◆ Task to complete
Among the lines below, restate word for word only those from the line with "Simulation summary" through the line with "bilayer of WSSe (Se-W-S", with both end lines kept.

◆ Supplied entries

DFT results

## zinc cyanamide (110)/copper gallium sulfide (101)
r2SCAN+rVV10 results
work of separation: 1.18 J/m²
shortest distance across: 1.99 Å
interface dipole: -0.485 eV

## sodium bromide (110)/Ba2ZrS4(001)
r2SCAN+rVV10 results
work of separation: 0.399 J/m²
shortest distance across: 2.75 Å
interface dipole: 0.0802 eV

## indium oxyfluoride (101)/ZrCoBi(110)
r2SCAN+rVV10 results
work of separation: 2.25 J/m²
shortest distance across: 1.98 Å
interface dipole: 1.15 eV

## P63/mmc WB2(0001) on Pa-3 RuTe2(111)
r2SCAN+rVV10 results
remark: this method failed a lab check: work of separation
work of separation: 3.02 J/m²

## VNi3(112)/gold(111)
r2SCAN+rVV10 results
work of separation: 3.35 J/m²
shortest distance across: 2.48 Å
contact potential: -0.164 eV

## Y3TaO7(110)/ceria(111)
r2SCAN+rVV10 results
work of separation: 2.31 J/m²
shortest distance across: 2.18 Å
interface dipole: -0.524 eV

## chromium(110) bonded to sodium oxide (111)
r2SCAN+rVV10 results
remark: this method failed a lab check: a work of adhesion's change between two substrates
work of separation: 0.540 J/m²
work of adhesion (at most twice the metal's surface energy): 0.543 J/m²
contact angle: 146 degrees

## aluminum(100)/titanium nitride (100)
r2SCAN+rVV10 results
work of separation: 1.33 J/m²
shortest distance across: 2.02 Å
contact potential: 1.58 eV

## La2Pd2O5(111)/germanium selenide (100)
r2SCAN+rVV10 results
work of separation: 1.53 J/m²
shortest distance across: 1.75 Å
interface dipole: -0.805 eV

## NbPd3(001)/palladium(100)
r2SCAN+rVV10 results
work of separation: 5.93 J/m²
shortest distance across: 2.71 Å
contact potential: -0.387 eV

## ZrIr3(110)/aluminum phosphide (110)
r2SCAN+rVV10 results
remark: this method failed a lab check: work of separation
work of separation: 4.01 J/m²

## molybdenum(110) bonded to dimolybdenum carbide (111)
r2SCAN+rVV10 results
work of separation: 4.38 J/m²
work of adhesion (at most twice the metal's surface energy): 4.38 J/m²
contact angle: 72.6 degrees
spacing: 1.69 Å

Computed values

SnGeSi8 (R3m), +1.5% biaxial strain in the (0001) plane, other dimensions held | DFT (PBE) | calculated smallest direct gap: 0.239 eV
beta-NaS | GW (G₀W₀@PBE) | calculated smallest direct gap: 2.957 eV
MoAl2 (Fm-3m) | DFT (r2SCAN) | density of states within about 0.2 eV of the Fermi level: 0.537 states/eV per atom | mean Fermi velocity: 5.685 10⁵ m/s | spin polarisation near the Fermi level: -23.78 % | largest spin moment on one atom: 1.673 μB
Sr₂HfTaO₆ (strontium hafnium tantalum oxide) (C2/m) | vdW-DF-C09 | calculated band gap: 0.00 eV
Ti₃GeO₈ (P4/mmm) | DFT (PBE) | volume: 9.4 Å³/atom
ordered Ga₀.₅Al₀.₅Sb (P4̄m2), uniaxially strained by +2% along [110] | DFT (PBE) | mean transverse strain: -0.593 %
rhombohedral BiAlO₃, biaxially strained by -2.25% in the (0001) plane | DFT (LDA) | hole mass (harmonic mean over directions): 1.980 m_e
K6Si2O7 (P21/c), +2.4% uniaxial strain along [010], other dimensions held | DFT (PBEsol) | mean electron effective mass: 0.47 m_e
MgZnSiO₄ (Imma) | DFT (PBEsol) | volume: 9.9 Å³/atom
intermetallic Mo₄HgPb (C2/m) | DFT (r2SCAN) | density of states at the Fermi level: 0.618 states/eV per atom
Ga₄NPAs₂ (R3m) | DFT (r2SCAN) | volume: 19.2 Å³/atom
TaWMoP₃ (tantalum tungsten molybdenum phosphide) (R3) | SevenNet-0 (machine-learned potential) | formation energy: -0.67 eV/atom
Lu₂Sc₂Si₃ (lutetium scandium silicide) (P6̄m2) | PET-OMAD-S (machine-learned potential) (remark: without LO-TO splitting) | highest zone-center phonon frequency: 362 cm-1
ScTlS2 (P63/mmc) | PW91 (remark: doubtful) | mean electron effective mass: 1.42 m_e
Pt₃PdGe₂Si₂ (Pm), under 8 GPa | DFT (PBEsol) | density of states within about 0.2 eV of the Fermi level: 0.247 states/eV per atom
Y3Sc4N7 (Cm) | PET-OMAD-S (machine-learned potential) | lowest optical phonon at the zone centre (negative if imaginary): 145.7 cm⁻¹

Computed values

NaAc$_2$WO$_6$ (space group R$\bar{3}$, no. 148) | r²SCAN+U | calculated lowest direct bandgap 1.89 eV | calculated E$_{gap}$ with SO coupling 1.75 eV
When barium titanium lead oxide (Ba$_{2}$TiPbO$_{6}$) (P4/mmm, no. 123) is calculated with MACE-MPA-0 (machine-learned potential) (remark: without LO-TO splitting), the highest zone-center phonon is 643 cm⁻¹. We ran PBE on Ru2Rh (C2/c) and found that its density of states within about 0.2 eV of the Fermi level is 0.933 states/eV per atom, its Drude plasma energy (mean over directions) is 6.117 eV and its resistivity times mean free path, ρλ (mean over directions) is 6.706 10⁻¹⁶ Ω m².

Ca4IrCu(001) surface (No. 15), 5.3 Å slab | HISS | work function Φ: 2.55 eV
CuSiO3 (No. 51) | LAK (remark: not the ground state) | highest spin magnetic moment among all atomic sites: 0.720 μB
Ag2WSe4, vanadium substituting for W in a sheet, 1 in every 4 substituted | N12-SX (remark: doubtful) | total spin moment m_s of the cell: 1 μB
Sr2CuO2Cl (R-3m), neutral Sr interstitial, 24-atom cell | DFT-r2SCAN | largest displacement of a host atom: 0.897 Å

Simulation summary

Crystal  Case  Method  Remark  Result
bilayer of WSSe (Se-W-S from the bottom) on MoSSe (Se-Mo-S from the bottom) with its upper layer shifted 1/6 of the cell's long diagonal from AbA AcA stacking  sites lettered from the bottom, anions in capitals, strained to a common lattice, AbA BaB is at 1/3  r2SCAN+rVV10  not checked against measurements  total energy relative to the AbA BaB configuration 44.94 meV per unit cell; interlayer distance between facing atomic planes 3.518 angstrom; electrostatic potential of the top vacuum region relative to the bottom one -1373.0 mV
bilayer of WSSe (S-W-Se from the bottom) in AbA AcA stacking  bottom-up stacking notation, uppercase anions  optB86b-vdW  not checked against measurements; sensitive to the choice of valence shells  total energy relative to the AbA BaB configuration 69.15 meV per unit cell; interlayer distance between facing atomic planes 3.689 angstrom
bilayer of WSSe (S-W-Se from the bottom) on MoSe2 with its upper layer shifted 5/6 of the cell's long diagonal from AbA AcA stacking  sites lettered from the bottom, anions in capitals, strained to a common lattice, AbA BaB is at 1/3  r2SCAN+rVV10  not checked against measurements  total energy relative to the AbA BaB configuration 48.44 meV per unit cell; interlayer distance between facing atomic planes 3.534 angstrom; electrostatic potential of the top vacuum region relative to the bottom one 672.4 mV
a bilayer of MoSSe (Se-Mo-S from the bottom) on MoSSe (S-Mo-Se from the bottom) midway between AbA BaB and AbA CbC stacking  sites lettered from the bottom, anions in capitals  r2SCAN+rVV10  not checked against measurements  total energy relative to the AbA BaB configuration 23.19 meV per unit cell; interlayer distance between facing atomic planes 3.435 angstrom
a bilayer of H-MoSTe (Te-Mo-S from the bottom) on WSe2 midway between AbA BaB and AbA CbC stacking  sites lettered from the bottom, anions in capitals, strained to a common lattice  rev-vdW-DF2  not checked against measurements; sensitive to the choice of valence shells  total energy relative to the AbA BaB configuration 33.40 meV per unit cell; interlayer distance between facing atomic planes 3.522 angstrom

◆ Worked solution
Simulation summary

Crystal  Case  Method  Remark  Result
bilayer of WSSe (Se-W-S from the bottom) on MoSSe (Se-Mo-S from the bottom) with its upper layer shifted 1/6 of the cell's long diagonal from AbA AcA stacking  sites lettered from the bottom, anions in capitals, strained to a common lattice, AbA BaB is at 1/3  r2SCAN+rVV10  not checked against measurements  total energy relative to the AbA BaB configuration 44.94 meV per unit cell; interlayer distance between facing atomic planes 3.518 angstrom; electrostatic potential of the top vacuum region relative to the bottom one -1373.0 mV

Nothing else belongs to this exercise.